• [GOAL OF THE EXERCISE] Copy the records below without altering a single word.

============

O -4.563 0.814 -8.015
O -7.336 0.86 -8.036
O -8.97 3.607 -7.985
O -11.976 -1.599 -7.924
O -10.589 0.796 -7.928
O -11.98 3.459 -7.916
Mg -10.509 -2.712 -7.067
Mg -8.895 0.078 -7.068
Mg -7.462 -2.609 -7.007
Mg -7.486 2.621 -6.866
Mg -4.509 2.58 -6.885
Mg -11.979 5.187 -6.871
Mg -6.002 -5.2 -6.84
Mg -4.489 -2.584 -6.837
Mg -10.479 2.611 -6.838
O -11.958 -3.459 -5.819
O -6.023 -3.444 -5.81
O -6.021 1.598 -5.759
O -8.973 1.708 -5.816
O -3.003 1.721 -5.82
O -7.617 -5.961 -5.743
O -9.02 -3.419 -5.725
O -7.54 -0.858 -5.73
O -13.39 -0.825 -5.724
O -4.637 -0.809 -5.742
O -11.966 1.62 -5.725
O -10.395 4.379 -5.724
O -7.603 4.387 -5.727
V -9.006 -5.148 -5.166
V -6.032 -0.007 -5.169
V -12.079 0.049 -5.076
V -9.005 5.175 -5.142
V -9.036 -1.702 -4.613
V -6.038 -3.429 -4.009
V -8.996 1.692 -4.004
V -2.997 1.687 -4.02
O -7.534 -2.568 -3.478
O -9.015 -0.032 -3.455
O -4.411 2.466 -3.459
O -4.645 -2.645 -3.414
O -6.024 -0.01 -3.358
O -2.987 0.087 -3.44
O -10.378 2.503 -3.413
O -7.614 2.504 -3.409
O -11.981 -0.002 -3.289
O -8.986 5.184 -3.34
Mg -3.007 -3.441 -2.295
Mg -4.49 -0.843 -2.312
Mg -6.014 1.714 -2.288
Mg -10.483 4.322 -2.293
Mg -7.502 4.311 -2.259
O -4.395 0.957 -1.186
O -8.991 3.349 -1.146

V in place of one O atom (Mg18O47V13, charge +3, atomic moments summing to 1.7 μB), loosely relaxed in r2SCAN:
78
Lattice="-2.9959 1.7297 -9.152 -5.9918 -6.9188 -4.576 -8.9878 5.1891 0" pbc="T T T"
V -14.936 -1.683 -13.173
O -9.006 -3.295 -12.579
O -16.318 -0.914 -12.598
O -13.444 -0.787 -12.627
O -11.987 -3.42 -12.516
Mg -7.507 -4.32 -11.418
Mg -6.004 -1.717 -11.419
Mg -11.982 -1.763 -11.27
Mg -10.455 0.879 -11.27
Mg -13.533 0.895 -11.226
O -5.979 0.015 -10.396
O -10.371 -2.558 -10.328
O -7.571 -2.549 -10.307
O -15.009 -0.15 -10.308
O -8.961 -0.121 -10.328
O -11.979 -0.003 -10.284
O -13.37 2.695 -10.307
O -10.59 2.67 -10.313
V -8.97 -1.742 -9.785
V -11.976 3.489 -9.723
V -5.946 0.04 -8.596
V -11.998 0.01 -8.485
O -7.63 -4.419 -7.993
O -9.004 -1.72 -7.985
O -5.982 -1.559 -7.993
O -13.401 0.819 -7.975
O -4.555 0.823 -8.009
O -7.323 0.884 -8.03
O -8.961 3.654 -8.007
O -11.98 -1.601 -7.902
O -10.593 0.799 -7.904
O -11.98 3.47 -7.921
Mg -10.501 -2.727 -7.11
Mg -7.455 -2.615 -7.05
Mg -8.881 0.079 -7.11
Mg -6.007 -5.192 -6.871
Mg -4.499 -2.582 -6.871
Mg -7.487 2.623 -6.863
Mg -4.494 2.576 -6.885
Mg -11.981 5.186 -6.872
Mg -10.5 2.614 -6.838
O -11.959 -3.446 -5.811
O -6.025 -3.441 -5.809
O -8.986 1.702 -5.81
O -3.003 1.709 -5.821
O -7.639 -5.94 -5.723
O -9.015 -3.4 -5.721
O -7.558 -0.872 -5.721
O -13.418 -0.806 -5.714
O -4.669 -0.797 -5.722
O -12 1.638 -5.714
O -6.028 1.563 -5.736
O -10.397 4.374 -5.738
O -7.608 4.375 -5.737
V -8.999 -5.128 -5.151
V -6.052 -0.023 -5.151
V -12.127 0.078 -5.064
V -9.011 5.165 -5.147
V -8.992 -1.728 -4.58
V -6.026 -3.439 -4.02
V -9.006 1.67 -4.02
V -3.006 1.671 -4.021
O -7.516 -2.578 -3.474
O -9.036 -0.069 -3.475
O -4.426 2.442 -3.454
O -4.643 -2.662 -3.427
O -6.028 -0.018 -3.364
O -2.992 0.075 -3.434
O -10.362 2.483 -3.444
O -7.642 2.473 -3.43
O -11.984 0 -3.291
O -8.996 5.181 -3.346
Mg -4.478 -0.856 -2.309
Mg -6.015 1.713 -2.288
Mg -10.482 4.322 -2.296
Mg -7.514 4.326 -2.264
O -4.371 0.979 -1.161
O -8.985 3.355 -1.16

============

• [ANSWER TO THE EXERCISE]
O -4.563 0.814 -8.015
O -7.336 0.86 -8.036
O -8.97 3.607 -7.985
O -11.976 -1.599 -7.924
O -10.589 0.796 -7.928
O -11.98 3.459 -7.916
Mg -10.509 -2.712 -7.067
Mg -8.895 0.078 -7.068
Mg -7.462 -2.609 -7.007
Mg -7.486 2.621 -6.866
Mg -4.509 2.58 -6.885
Mg -11.979 5.187 -6.871
Mg -6.002 -5.2 -6.84
Mg -4.489 -2.584 -6.837
Mg -10.479 2.611 -6.838
O -11.958 -3.459 -5.819
O -6.023 -3.444 -5.81
O -6.021 1.598 -5.759
O -8.973 1.708 -5.816
O -3.003 1.721 -5.82
O -7.617 -5.961 -5.743
O -9.02 -3.419 -5.725
O -7.54 -0.858 -5.73
O -13.39 -0.825 -5.724
O -4.637 -0.809 -5.742
O -11.966 1.62 -5.725
O -10.395 4.379 -5.724
O -7.603 4.387 -5.727
V -9.006 -5.148 -5.166
V -6.032 -0.007 -5.169
V -12.079 0.049 -5.076
V -9.005 5.175 -5.142
V -9.036 -1.702 -4.613
V -6.038 -3.429 -4.009
V -8.996 1.692 -4.004
V -2.997 1.687 -4.02
O -7.534 -2.568 -3.478
O -9.015 -0.032 -3.455
O -4.411 2.466 -3.459
O -4.645 -2.645 -3.414
O -6.024 -0.01 -3.358
O -2.987 0.087 -3.44
O -10.378 2.503 -3.413
O -7.614 2.504 -3.409
O -11.981 -0.002 -3.289
O -8.986 5.184 -3.34
Mg -3.007 -3.441 -2.295
Mg -4.49 -0.843 -2.312
Mg -6.014 1.714 -2.288
Mg -10.483 4.322 -2.293
Mg -7.502 4.311 -2.259
O -4.395 0.957 -1.186
O -8.991 3.349 -1.146

V in place of one O atom (Mg18O47V13, charge +3, atomic moments summing to 1.7 μB), loosely relaxed in r2SCAN:
78
Lattice="-2.9959 1.7297 -9.152 -5.9918 -6.9188 -4.576 -8.9878 5.1891 0" pbc="T T T"
V -14.936 -1.683 -13.173
O -9.006 -3.295 -12.579
O -16.318 -0.914 -12.598
O -13.444 -0.787 -12.627
O -11.987 -3.42 -12.516
Mg -7.507 -4.32 -11.418
Mg -6.004 -1.717 -11.419
Mg -11.982 -1.763 -11.27
Mg -10.455 0.879 -11.27
Mg -13.533 0.895 -11.226
O -5.979 0.015 -10.396
O -10.371 -2.558 -10.328
O -7.571 -2.549 -10.307
O -15.009 -0.15 -10.308
O -8.961 -0.121 -10.328
O -11.979 -0.003 -10.284
O -13.37 2.695 -10.307
O -10.59 2.67 -10.313
V -8.97 -1.742 -9.785
V -11.976 3.489 -9.723
V -5.946 0.04 -8.596
V -11.998 0.01 -8.485
O -7.63 -4.419 -7.993
O -9.004 -1.72 -7.985
O -5.982 -1.559 -7.993
O -13.401 0.819 -7.975
O -4.555 0.823 -8.009
O -7.323 0.884 -8.03
O -8.961 3.654 -8.007
O -11.98 -1.601 -7.902
O -10.593 0.799 -7.904
O -11.98 3.47 -7.921
Mg -10.501 -2.727 -7.11
Mg -7.455 -2.615 -7.05
Mg -8.881 0.079 -7.11
Mg -6.007 -5.192 -6.871
Mg -4.499 -2.582 -6.871
Mg -7.487 2.623 -6.863
Mg -4.494 2.576 -6.885
Mg -11.981 5.186 -6.872
Mg -10.5 2.614 -6.838
O -11.959 -3.446 -5.811
O -6.025 -3.441 -5.809
O -8.986 1.702 -5.81
O -3.003 1.709 -5.821
O -7.639 -5.94 -5.723
O -9.015 -3.4 -5.721
O -7.558 -0.872 -5.721
O -13.418 -0.806 -5.714
O -4.669 -0.797 -5.722
O -12 1.638 -5.714
O -6.028 1.563 -5.736
O -10.397 4.374 -5.738
O -7.608 4.375 -5.737
V -8.999 -5.128 -5.151
V -6.052 -0.023 -5.151
V -12.127 0.078 -5.064
V -9.011 5.165 -5.147
V -8.992 -1.728 -4.58
V -6.026 -3.439 -4.02
V -9.006 1.67 -4.02
V -3.006 1.671 -4.021
O -7.516 -2.578 -3.474
O -9.036 -0.069 -3.475
O -4.426 2.442 -3.454
O -4.643 -2.662 -3.427
O -6.028 -0.018 -3.364
O -2.992 0.075 -3.434
O -10.362 2.483 -3.444
O -7.642 2.473 -3.43
O -11.984 0 -3.291
O -8.996 5.181 -3.346
Mg -4.478 -0.856 -2.309
Mg -6.015 1.713 -2.288
Mg -10.482 4.322 -2.296
Mg -7.514 4.326 -2.264
O -4.371 0.979 -1.161
O -8.985 3.355 -1.16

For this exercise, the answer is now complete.